Task to complete:
Reproduce the data in its entirety, exactly as supplied.

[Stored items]
Simulation summary

## VF5 (vanadium fluoride) (space group #85)
GW (G0W0@PBEsol) results
theoretical band-gap energy: 7.60 eV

r²SCAN run on w-AlN finished: theoretical band gap Eg = 4.9 eV [lab value: band gap 6.28 eV (wurtzite, 300 K)]
LDA run on Al₃Ga₂InSb₆ [C2, no. 5], (100) face, 6.7 Å thin film finished: theoretical band gap Eg = 0.4 eV
PBEsol run on Al₄GaInP₆ [P3m1, no. 156] finished: E_f = -0.5 eV atom⁻¹
PET-OMAD-S+D3(BJ) (machine-learned potential) run on sulvanite-type TaCu₃S₄ finished: average volume per atom = 19 A^3/atom
rev-vdW-DF2 run on α-SnO [P4/nmm, no. 129], sheet, N = 4 layers finished: CBM depth below vacuum = 4.0 eV [lab value: SnO (P4/nmm): electron affinity 3.8 eV (printed film about 4 nm thick, UPS)]
MACE-MPA-0 (machine-learned potential) run on 1T-TiSe₂, Ta substituting for Ti (Ta_Ti), -3.6% biaxial strain in the (0001) plane, 1/9 doping (remark: doubtful: it includes the strain energy of another functional's geometry) finished: substitution energy = 0.7 eV
rev-vdW-DF2 run on GeSb₂SeTe₃ [R3m, no. 160], sheet, layer number N = 1 finished: E_f = -0.1 eV atom⁻¹
r²SCAN run on Zn₂C [P4₂/mnm, no. 136], (001) face, 4.9 Å thin film finished: surface energy per unit area = 1.7 J/m^2
PBE+D3(BJ) run on NbS₂Cl₂ [C2/m, no. 12], neutral Cl vacancy defect (Vac_Cl), 30-atom supercell finished: mean radial displacement of the defect's first coordination shell (positive outward) = 0.125 Å, maximum host-atom displacement = 0.177 Å
LDA run on wurtzite MgTe, (101̄0) face, 15.8 Å thin film finished: CBM depth below vacuum = 3.6 eV
rev-vdW-DF2 run on SnSi₂Ge₃ [Pmn2₁, no. 31], Al substituting for Si (Al_Si) (site 1 of 2), 1/8 substitution finished: theoretical E_gap (HOMO-LUMO) = 0.000 eV
PBEsol run on Mg4ZnO5 [C2/m] finished: theoretical Eg (direct) = 3.864 eV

Computed values

crystal  case  theory  remark  result
beta-Si3N4  Al_Si-Si_N complex, charge +2, on the N site with 3 Si at 1.73 Å, atom: N with 2 Si at 1.72 to 1.73 Å and 1 Al at 1.81 Å, 1.8 Å from the defect  HSE06 ΔSCF on r²SCAN geometries  such values missed their lab check  nitrogen 1s core-electron binding energy minus its value at the same site in the defect-free lattice 0.60 eV; N 1s core-level shift with respect to the site-averaged pristine bulk value 0.70 eV
bare CoSi2(111), ending in a Si-Co-Si trilayer  N atom (bonded to 2 C and Si) of intact adsorbed SiH(NMe2)3, coverage 0.91 per nm²  PBEsol ΔSCF on r²SCAN+rVV10 geometries  not checked against measurements; at best metastable, as a reacted form is lower; the hole is probably overscreened in this small cell; a charge-transfer final state, so the main line may lie higher  N 1s core-electron binding energy shift (ΔCEBE) from N attached to 2 C and one Si in gaseous (Me2N)3SiH, with the substrate's pre-adsorption work function φ added 1.43 eV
DFT results

HSE06 run on Cu3MnTe2S2 [Cmm2] finished: calculated bandgap = 0.0 eV
r2SCAN+rVV10 run on K2Pd2USe4 [C2/m] finished: calculated bandgap = 0.0 eV
HSE06 run on InTa3(PO4)6 [Pc] finished: calculated bandgap = 5.5 eV
r²SCAN run on Na5CuO2(OH)2 [Pnma] finished: calculated bandgap = 2.0 eV
r²SCAN run on Zr12AlSn3 [P4/mmm] finished: calculated bandgap = 0.0 eV
r²SCAN run on CuIr2O6 [P321] finished: calculated bandgap = 0.0 eV
HSE06 run on CaBi(BO3)2 [R-3] finished: calculated bandgap = 0.9 eV
r²SCAN run on In3AlF6 [Fmmm] finished: calculated bandgap = 1.3 eV
HSE06 run on Tl2OsI2Br4 [C2/m] finished: calculated bandgap = 0.9 eV
r²SCAN run on LaCeO2S [P3m1] finished: calculated bandgap = 0.5 eV
HSE06 run on Fe5O7F3 [Pmn21] finished: calculated bandgap = 1.3 eV
HSE06 run on InGa4S7 [Pmn21] finished: calculated bandgap = 1.3 eV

DFT results

We ran PBE on hafnium zirconium selenide (Hf2ZrSe6) [Immm] (remark: doubtful: it includes the strain energy of another functional's geometry) and found that its formation enthalpy is -1.00 eV atom⁻¹.
We ran MS2 on B5P3As2 [R3m] (remark: doubtful: it includes the strain energy of another functional's geometry) and found that its formation enthalpy is -0.35 eV atom⁻¹.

Computed values

* wurtzite Si$_{0.5}$Ge$_{0.5}$ [P6$_3$mc], +2% uniaxial strain parallel to [1$\bar{1}$00]: PET-MAD-S 1.6 (machine-learned potential) volume 22 Å³/atom
* GeSi2C3 [I-4m2]: PET-OMat-S (machine-learned potential) volume 11 Å³/atom
* KO [P-62m]: PBEsol static dielectric constant 7
* CdF$_2$, 2D sheet, uniaxial Δa/a$_0$ = +3.2%, with a the shortest lattice vector: PBEsol computed band gap 3.7 eV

Task answer:
Simulation summary

## VF5 (vanadium fluoride) (space group #85)
GW (G0W0@PBEsol) results
theoretical band-gap energy: 7.60 eV

r²SCAN run on w-AlN finished: theoretical band gap Eg = 4.9 eV [lab value: band gap 6.28 eV (wurtzite, 300 K)]
LDA run on Al₃Ga₂InSb₆ [C2, no. 5], (100) face, 6.7 Å thin film finished: theoretical band gap Eg = 0.4 eV
PBEsol run on Al₄GaInP₆ [P3m1, no. 156] finished: E_f = -0.5 eV atom⁻¹
PET-OMAD-S+D3(BJ) (machine-learned potential) run on sulvanite-type TaCu₃S₄ finished: average volume per atom = 19 A^3/atom
rev-vdW-DF2 run on α-SnO [P4/nmm, no. 129], sheet, N = 4 layers finished: CBM depth below vacuum = 4.0 eV [lab value: SnO (P4/nmm): electron affinity 3.8 eV (printed film about 4 nm thick, UPS)]
MACE-MPA-0 (machine-learned potential) run on 1T-TiSe₂, Ta substituting for Ti (Ta_Ti), -3.6% biaxial strain in the (0001) plane, 1/9 doping (remark: doubtful: it includes the strain energy of another functional's geometry) finished: substitution energy = 0.7 eV
rev-vdW-DF2 run on GeSb₂SeTe₃ [R3m, no. 160], sheet, layer number N = 1 finished: E_f = -0.1 eV atom⁻¹
r²SCAN run on Zn₂C [P4₂/mnm, no. 136], (001) face, 4.9 Å thin film finished: surface energy per unit area = 1.7 J/m^2
PBE+D3(BJ) run on NbS₂Cl₂ [C2/m, no. 12], neutral Cl vacancy defect (Vac_Cl), 30-atom supercell finished: mean radial displacement of the defect's first coordination shell (positive outward) = 0.125 Å, maximum host-atom displacement = 0.177 Å
LDA run on wurtzite MgTe, (101̄0) face, 15.8 Å thin film finished: CBM depth below vacuum = 3.6 eV
rev-vdW-DF2 run on SnSi₂Ge₃ [Pmn2₁, no. 31], Al substituting for Si (Al_Si) (site 1 of 2), 1/8 substitution finished: theoretical E_gap (HOMO-LUMO) = 0.000 eV
PBEsol run on Mg4ZnO5 [C2/m] finished: theoretical Eg (direct) = 3.864 eV

Computed values

crystal  case  theory  remark  result
beta-Si3N4  Al_Si-Si_N complex, charge +2, on the N site with 3 Si at 1.73 Å, atom: N with 2 Si at 1.72 to 1.73 Å and 1 Al at 1.81 Å, 1.8 Å from the defect  HSE06 ΔSCF on r²SCAN geometries  such values missed their lab check  nitrogen 1s core-electron binding energy minus its value at the same site in the defect-free lattice 0.60 eV; N 1s core-level shift with respect to the site-averaged pristine bulk value 0.70 eV
bare CoSi2(111), ending in a Si-Co-Si trilayer  N atom (bonded to 2 C and Si) of intact adsorbed SiH(NMe2)3, coverage 0.91 per nm²  PBEsol ΔSCF on r²SCAN+rVV10 geometries  not checked against measurements; at best metastable, as a reacted form is lower; the hole is probably overscreened in this small cell; a charge-transfer final state, so the main line may lie higher  N 1s core-electron binding energy shift (ΔCEBE) from N attached to 2 C and one Si in gaseous (Me2N)3SiH, with the substrate's pre-adsorption work function φ added 1.43 eV
DFT results

HSE06 run on Cu3MnTe2S2 [Cmm2] finished: calculated bandgap = 0.0 eV
r2SCAN+rVV10 run on K2Pd2USe4 [C2/m] finished: calculated bandgap = 0.0 eV
HSE06 run on InTa3(PO4)6 [Pc] finished: calculated bandgap = 5.5 eV
r²SCAN run on Na5CuO2(OH)2 [Pnma] finished: calculated bandgap = 2.0 eV
r²SCAN run on Zr12AlSn3 [P4/mmm] finished: calculated bandgap = 0.0 eV
r²SCAN run on CuIr2O6 [P321] finished: calculated bandgap = 0.0 eV
HSE06 run on CaBi(BO3)2 [R-3] finished: calculated bandgap = 0.9 eV
r²SCAN run on In3AlF6 [Fmmm] finished: calculated bandgap = 1.3 eV
HSE06 run on Tl2OsI2Br4 [C2/m] finished: calculated bandgap = 0.9 eV
r²SCAN run on LaCeO2S [P3m1] finished: calculated bandgap = 0.5 eV
HSE06 run on Fe5O7F3 [Pmn21] finished: calculated bandgap = 1.3 eV
HSE06 run on InGa4S7 [Pmn21] finished: calculated bandgap = 1.3 eV

DFT results

We ran PBE on hafnium zirconium selenide (Hf2ZrSe6) [Immm] (remark: doubtful: it includes the strain energy of another functional's geometry) and found that its formation enthalpy is -1.00 eV atom⁻¹.
We ran MS2 on B5P3As2 [R3m] (remark: doubtful: it includes the strain energy of another functional's geometry) and found that its formation enthalpy is -0.35 eV atom⁻¹.

Computed values

* wurtzite Si$_{0.5}$Ge$_{0.5}$ [P6$_3$mc], +2% uniaxial strain parallel to [1$\bar{1}$00]: PET-MAD-S 1.6 (machine-learned potential) volume 22 Å³/atom
* GeSi2C3 [I-4m2]: PET-OMat-S (machine-learned potential) volume 11 Å³/atom
* KO [P-62m]: PBEsol static dielectric constant 7
* CdF$_2$, 2D sheet, uniaxial Δa/a$_0$ = +3.2%, with a the shortest lattice vector: PBEsol computed band gap 3.7 eV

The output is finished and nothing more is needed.